-- Task --
Using the records below, quote only the span that opens with the line containing "band gap [eV] |" and closes with the line containing "gap | - | 0.415 |", exactly and inclusively.

-- Data under study --
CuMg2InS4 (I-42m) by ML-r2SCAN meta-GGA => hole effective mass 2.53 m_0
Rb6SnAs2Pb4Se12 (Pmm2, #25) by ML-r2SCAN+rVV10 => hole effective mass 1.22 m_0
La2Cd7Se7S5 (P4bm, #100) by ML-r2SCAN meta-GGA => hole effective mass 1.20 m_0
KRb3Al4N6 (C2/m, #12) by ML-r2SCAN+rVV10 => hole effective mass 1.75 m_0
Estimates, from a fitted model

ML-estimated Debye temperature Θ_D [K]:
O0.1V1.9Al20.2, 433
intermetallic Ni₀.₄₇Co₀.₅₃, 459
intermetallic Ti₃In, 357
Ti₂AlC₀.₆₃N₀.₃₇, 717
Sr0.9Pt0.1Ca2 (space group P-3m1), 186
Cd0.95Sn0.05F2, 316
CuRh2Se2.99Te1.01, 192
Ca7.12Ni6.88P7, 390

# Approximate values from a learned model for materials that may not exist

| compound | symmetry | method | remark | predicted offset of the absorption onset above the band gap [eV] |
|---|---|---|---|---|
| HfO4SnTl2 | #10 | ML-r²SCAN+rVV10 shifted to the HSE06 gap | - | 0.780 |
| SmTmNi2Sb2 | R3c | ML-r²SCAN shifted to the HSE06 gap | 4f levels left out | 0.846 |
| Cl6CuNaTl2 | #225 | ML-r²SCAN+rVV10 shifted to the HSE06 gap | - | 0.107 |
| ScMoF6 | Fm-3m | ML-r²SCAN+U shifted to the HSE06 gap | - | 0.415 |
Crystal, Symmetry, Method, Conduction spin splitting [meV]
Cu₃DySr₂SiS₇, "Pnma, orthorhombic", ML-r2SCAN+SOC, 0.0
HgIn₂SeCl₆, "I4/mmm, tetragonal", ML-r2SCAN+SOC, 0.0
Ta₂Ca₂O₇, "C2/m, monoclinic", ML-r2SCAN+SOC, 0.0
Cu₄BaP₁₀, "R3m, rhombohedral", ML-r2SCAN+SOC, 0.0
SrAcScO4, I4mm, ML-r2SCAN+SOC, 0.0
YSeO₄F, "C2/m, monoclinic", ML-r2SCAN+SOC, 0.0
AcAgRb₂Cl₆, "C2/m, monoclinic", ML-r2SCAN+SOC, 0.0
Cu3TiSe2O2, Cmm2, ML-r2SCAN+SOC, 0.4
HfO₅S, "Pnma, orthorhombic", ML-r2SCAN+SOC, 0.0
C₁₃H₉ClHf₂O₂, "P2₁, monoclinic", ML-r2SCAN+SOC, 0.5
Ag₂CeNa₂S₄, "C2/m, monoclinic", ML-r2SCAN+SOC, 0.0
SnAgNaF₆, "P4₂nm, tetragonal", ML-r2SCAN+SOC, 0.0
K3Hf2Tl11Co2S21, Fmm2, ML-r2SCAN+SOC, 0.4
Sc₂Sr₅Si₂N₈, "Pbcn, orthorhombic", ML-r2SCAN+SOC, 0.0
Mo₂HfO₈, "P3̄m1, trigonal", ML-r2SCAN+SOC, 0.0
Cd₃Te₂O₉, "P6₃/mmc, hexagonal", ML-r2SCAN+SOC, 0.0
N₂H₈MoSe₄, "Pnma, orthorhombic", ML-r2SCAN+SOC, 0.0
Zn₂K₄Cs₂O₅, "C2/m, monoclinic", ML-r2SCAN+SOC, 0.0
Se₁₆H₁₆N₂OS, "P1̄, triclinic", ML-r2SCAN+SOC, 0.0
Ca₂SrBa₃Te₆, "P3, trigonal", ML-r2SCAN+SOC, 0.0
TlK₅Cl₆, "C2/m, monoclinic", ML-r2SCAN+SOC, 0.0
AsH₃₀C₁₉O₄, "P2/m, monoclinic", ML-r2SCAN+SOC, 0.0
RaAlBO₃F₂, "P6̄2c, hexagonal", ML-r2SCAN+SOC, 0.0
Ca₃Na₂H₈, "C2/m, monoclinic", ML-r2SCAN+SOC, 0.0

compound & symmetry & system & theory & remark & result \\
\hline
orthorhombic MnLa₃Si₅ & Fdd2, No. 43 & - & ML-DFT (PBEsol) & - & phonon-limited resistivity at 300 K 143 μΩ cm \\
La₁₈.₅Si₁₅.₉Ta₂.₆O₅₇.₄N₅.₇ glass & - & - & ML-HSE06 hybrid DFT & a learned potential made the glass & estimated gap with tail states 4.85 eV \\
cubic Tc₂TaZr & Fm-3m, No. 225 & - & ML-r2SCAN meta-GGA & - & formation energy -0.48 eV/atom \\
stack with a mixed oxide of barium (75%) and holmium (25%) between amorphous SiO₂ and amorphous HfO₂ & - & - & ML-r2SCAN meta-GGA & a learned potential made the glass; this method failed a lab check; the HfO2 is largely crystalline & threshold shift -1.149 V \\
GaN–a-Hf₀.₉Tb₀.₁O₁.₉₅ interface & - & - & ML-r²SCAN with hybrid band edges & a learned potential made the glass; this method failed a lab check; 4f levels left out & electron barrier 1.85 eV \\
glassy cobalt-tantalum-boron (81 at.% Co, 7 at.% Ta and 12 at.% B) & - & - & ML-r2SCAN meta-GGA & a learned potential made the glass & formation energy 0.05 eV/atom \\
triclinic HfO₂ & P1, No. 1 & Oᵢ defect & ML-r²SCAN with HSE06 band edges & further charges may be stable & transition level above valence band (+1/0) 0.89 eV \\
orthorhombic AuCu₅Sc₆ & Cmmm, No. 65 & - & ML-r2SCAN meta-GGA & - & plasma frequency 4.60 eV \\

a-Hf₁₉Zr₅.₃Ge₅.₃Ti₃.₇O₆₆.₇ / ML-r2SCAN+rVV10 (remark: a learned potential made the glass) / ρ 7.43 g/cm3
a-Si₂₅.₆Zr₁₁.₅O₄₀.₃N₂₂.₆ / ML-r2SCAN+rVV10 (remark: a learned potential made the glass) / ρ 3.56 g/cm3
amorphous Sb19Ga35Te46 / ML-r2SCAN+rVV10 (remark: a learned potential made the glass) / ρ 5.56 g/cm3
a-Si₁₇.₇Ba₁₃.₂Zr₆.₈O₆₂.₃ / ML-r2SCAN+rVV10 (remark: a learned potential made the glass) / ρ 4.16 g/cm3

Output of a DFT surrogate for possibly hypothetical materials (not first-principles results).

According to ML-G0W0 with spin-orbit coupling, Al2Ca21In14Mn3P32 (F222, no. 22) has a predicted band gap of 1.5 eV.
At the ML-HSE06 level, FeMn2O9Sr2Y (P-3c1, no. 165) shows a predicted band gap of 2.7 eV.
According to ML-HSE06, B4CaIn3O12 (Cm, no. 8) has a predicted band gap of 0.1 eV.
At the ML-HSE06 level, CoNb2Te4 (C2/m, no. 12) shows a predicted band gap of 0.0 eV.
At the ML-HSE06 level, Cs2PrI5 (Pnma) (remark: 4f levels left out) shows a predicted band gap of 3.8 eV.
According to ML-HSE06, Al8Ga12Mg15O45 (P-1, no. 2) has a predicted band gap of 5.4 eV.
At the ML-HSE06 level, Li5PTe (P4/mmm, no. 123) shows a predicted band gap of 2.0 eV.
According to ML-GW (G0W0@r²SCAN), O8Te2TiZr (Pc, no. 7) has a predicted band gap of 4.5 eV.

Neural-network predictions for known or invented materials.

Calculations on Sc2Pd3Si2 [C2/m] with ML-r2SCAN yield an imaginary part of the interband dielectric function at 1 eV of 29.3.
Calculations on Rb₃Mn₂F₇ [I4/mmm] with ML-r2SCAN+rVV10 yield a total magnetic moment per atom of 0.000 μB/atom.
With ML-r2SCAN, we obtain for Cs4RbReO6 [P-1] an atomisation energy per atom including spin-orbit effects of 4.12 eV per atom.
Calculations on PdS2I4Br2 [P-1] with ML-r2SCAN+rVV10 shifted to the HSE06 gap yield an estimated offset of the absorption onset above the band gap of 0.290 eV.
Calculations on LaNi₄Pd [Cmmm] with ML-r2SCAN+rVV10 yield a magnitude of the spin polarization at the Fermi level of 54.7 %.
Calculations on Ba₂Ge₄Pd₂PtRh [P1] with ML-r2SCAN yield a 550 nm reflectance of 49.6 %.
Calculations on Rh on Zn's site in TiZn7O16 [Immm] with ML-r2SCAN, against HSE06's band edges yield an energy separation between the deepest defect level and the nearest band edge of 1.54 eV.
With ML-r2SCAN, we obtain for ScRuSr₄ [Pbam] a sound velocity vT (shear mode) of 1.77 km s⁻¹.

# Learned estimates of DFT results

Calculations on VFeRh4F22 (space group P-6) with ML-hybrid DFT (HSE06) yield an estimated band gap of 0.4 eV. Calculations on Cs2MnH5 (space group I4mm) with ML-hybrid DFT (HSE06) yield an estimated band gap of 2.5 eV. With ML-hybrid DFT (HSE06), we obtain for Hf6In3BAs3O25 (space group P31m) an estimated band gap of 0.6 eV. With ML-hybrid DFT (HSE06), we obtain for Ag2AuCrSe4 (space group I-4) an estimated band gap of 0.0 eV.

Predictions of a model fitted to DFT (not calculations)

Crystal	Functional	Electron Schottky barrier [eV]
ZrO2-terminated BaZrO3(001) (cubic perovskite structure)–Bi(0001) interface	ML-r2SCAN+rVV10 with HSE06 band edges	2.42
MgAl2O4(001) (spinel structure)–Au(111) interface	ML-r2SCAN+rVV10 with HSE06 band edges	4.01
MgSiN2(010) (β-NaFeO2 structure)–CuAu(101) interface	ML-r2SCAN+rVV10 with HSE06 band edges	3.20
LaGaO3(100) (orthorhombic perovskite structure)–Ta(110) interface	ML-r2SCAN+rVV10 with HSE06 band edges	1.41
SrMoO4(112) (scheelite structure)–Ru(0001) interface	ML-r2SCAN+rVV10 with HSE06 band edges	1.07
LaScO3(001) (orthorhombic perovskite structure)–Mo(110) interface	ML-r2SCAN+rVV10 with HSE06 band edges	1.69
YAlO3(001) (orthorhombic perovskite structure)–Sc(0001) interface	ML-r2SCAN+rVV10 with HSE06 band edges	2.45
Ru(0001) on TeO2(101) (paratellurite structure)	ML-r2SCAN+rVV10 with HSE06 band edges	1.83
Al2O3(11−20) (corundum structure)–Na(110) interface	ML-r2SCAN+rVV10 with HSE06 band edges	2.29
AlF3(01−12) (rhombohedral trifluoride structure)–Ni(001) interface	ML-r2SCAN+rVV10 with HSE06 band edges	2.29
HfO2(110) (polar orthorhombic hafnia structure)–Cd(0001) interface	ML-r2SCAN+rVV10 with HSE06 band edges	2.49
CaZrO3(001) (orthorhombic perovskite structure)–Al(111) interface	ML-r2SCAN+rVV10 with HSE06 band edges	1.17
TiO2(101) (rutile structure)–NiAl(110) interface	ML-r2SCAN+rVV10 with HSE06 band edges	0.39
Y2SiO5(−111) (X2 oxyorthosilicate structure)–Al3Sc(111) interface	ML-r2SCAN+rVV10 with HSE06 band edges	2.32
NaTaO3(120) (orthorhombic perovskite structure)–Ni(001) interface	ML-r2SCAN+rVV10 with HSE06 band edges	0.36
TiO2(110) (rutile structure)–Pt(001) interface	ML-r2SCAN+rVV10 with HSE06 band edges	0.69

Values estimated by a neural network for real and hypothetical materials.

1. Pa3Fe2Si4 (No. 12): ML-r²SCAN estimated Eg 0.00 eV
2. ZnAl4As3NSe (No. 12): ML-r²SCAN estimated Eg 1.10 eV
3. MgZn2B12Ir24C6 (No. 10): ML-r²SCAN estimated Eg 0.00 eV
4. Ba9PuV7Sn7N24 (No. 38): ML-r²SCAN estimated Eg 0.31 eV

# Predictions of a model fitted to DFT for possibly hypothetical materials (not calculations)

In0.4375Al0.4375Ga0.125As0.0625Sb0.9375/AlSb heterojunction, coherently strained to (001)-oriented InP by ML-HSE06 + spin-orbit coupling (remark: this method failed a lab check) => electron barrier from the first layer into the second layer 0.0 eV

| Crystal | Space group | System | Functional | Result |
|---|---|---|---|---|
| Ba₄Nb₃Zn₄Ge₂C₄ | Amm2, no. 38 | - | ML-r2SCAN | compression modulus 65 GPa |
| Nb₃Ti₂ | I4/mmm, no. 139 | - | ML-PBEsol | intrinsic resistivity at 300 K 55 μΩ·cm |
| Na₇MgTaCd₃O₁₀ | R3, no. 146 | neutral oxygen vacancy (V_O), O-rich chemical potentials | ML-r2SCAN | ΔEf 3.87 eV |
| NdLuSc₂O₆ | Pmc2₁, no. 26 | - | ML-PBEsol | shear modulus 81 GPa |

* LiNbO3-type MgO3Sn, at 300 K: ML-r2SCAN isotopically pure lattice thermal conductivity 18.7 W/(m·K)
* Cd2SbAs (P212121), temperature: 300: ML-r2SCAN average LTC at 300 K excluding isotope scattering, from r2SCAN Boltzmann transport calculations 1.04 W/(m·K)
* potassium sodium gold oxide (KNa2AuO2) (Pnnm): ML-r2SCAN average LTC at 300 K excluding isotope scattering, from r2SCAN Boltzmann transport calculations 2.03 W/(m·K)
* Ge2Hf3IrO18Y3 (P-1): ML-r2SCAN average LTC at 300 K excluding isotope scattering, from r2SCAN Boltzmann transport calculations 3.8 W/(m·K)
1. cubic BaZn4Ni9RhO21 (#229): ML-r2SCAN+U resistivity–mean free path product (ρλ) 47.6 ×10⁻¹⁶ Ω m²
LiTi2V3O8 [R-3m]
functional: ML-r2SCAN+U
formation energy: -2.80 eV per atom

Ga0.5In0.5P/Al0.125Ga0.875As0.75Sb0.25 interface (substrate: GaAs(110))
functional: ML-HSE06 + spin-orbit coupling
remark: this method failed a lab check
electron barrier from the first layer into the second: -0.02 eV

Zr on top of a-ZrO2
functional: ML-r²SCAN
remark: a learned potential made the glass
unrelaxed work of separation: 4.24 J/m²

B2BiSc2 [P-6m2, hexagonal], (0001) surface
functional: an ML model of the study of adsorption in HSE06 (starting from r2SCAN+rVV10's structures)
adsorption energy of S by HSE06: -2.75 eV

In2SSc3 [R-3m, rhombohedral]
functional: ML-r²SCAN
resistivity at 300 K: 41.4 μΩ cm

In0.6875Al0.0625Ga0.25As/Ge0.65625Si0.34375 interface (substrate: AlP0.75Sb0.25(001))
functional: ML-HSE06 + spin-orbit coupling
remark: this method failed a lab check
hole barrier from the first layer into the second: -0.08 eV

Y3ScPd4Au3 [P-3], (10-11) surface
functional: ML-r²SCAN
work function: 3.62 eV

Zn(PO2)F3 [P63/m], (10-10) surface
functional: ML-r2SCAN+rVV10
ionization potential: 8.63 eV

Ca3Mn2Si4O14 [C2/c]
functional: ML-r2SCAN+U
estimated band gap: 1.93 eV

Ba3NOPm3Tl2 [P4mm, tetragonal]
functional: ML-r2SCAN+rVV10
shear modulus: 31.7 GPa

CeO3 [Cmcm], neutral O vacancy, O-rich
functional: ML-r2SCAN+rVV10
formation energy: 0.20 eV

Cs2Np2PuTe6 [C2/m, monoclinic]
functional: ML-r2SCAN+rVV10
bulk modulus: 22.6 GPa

-- Task answer --
| compound | symmetry | method | remark | predicted offset of the absorption onset above the band gap [eV] |
|---|---|---|---|---|
| HfO4SnTl2 | #10 | ML-r²SCAN+rVV10 shifted to the HSE06 gap | - | 0.780 |
| SmTmNi2Sb2 | R3c | ML-r²SCAN shifted to the HSE06 gap | 4f levels left out | 0.846 |
| Cl6CuNaTl2 | #225 | ML-r²SCAN+rVV10 shifted to the HSE06 gap | - | 0.107 |
| ScMoF6 | Fm-3m | ML-r²SCAN+U shifted to the HSE06 gap | - | 0.415 |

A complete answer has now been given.